Work task
Your response should consist of the data that follows, repeated in full without alteration.

────────

{"compound": "Pb4S3Se", "space_group": "P2/m", "system": "neutral Se-on-S antisite (site 1 of 3), 32-atom cell, from the pure elements", "method": "SevenNet-l3i5 (machine-learned potential)", "remark": "doubtful: it includes the strain energy of another functional's geometry", "E_f [eV]": 0.06}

Computed values

We ran vdW-DF on GaIn7P5Sb3 (R3m, no. 160) (remark: doubtful: it includes the strain energy of another functional's geometry) and found that its formation energy is -0.14 eV per atom.

When SSeSn (Pccm, no. 49) is calculated with rVV10, the formation energy is -0.28 eV per atom.

When Ga4GeSb2Se (I-42m) is calculated with PET-MAD-S 1.6 (machine-learned potential), the formation energy is -0.26 eV per atom.

When CrFe3Zr4 (P4/mmm, no. 123) is calculated with PET-OMat-S (machine-learned potential), the formation energy is -0.11 eV per atom.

rVV10 run on Ti2TaW2Mo4 (C2/m), (100) surface, 12.7 Å film finished: work function = 4.46 eV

────────

Exercise solution
{"compound": "Pb4S3Se", "space_group": "P2/m", "system": "neutral Se-on-S antisite (site 1 of 3), 32-atom cell, from the pure elements", "method": "SevenNet-l3i5 (machine-learned potential)", "remark": "doubtful: it includes the strain energy of another functional's geometry", "E_f [eV]": 0.06}

Computed values

We ran vdW-DF on GaIn7P5Sb3 (R3m, no. 160) (remark: doubtful: it includes the strain energy of another functional's geometry) and found that its formation energy is -0.14 eV per atom.

When SSeSn (Pccm, no. 49) is calculated with rVV10, the formation energy is -0.28 eV per atom.

When Ga4GeSb2Se (I-42m) is calculated with PET-MAD-S 1.6 (machine-learned potential), the formation energy is -0.26 eV per atom.

When CrFe3Zr4 (P4/mmm, no. 123) is calculated with PET-OMat-S (machine-learned potential), the formation energy is -0.11 eV per atom.

rVV10 run on Ti2TaW2Mo4 (C2/m), (100) surface, 12.7 Å film finished: work function = 4.46 eV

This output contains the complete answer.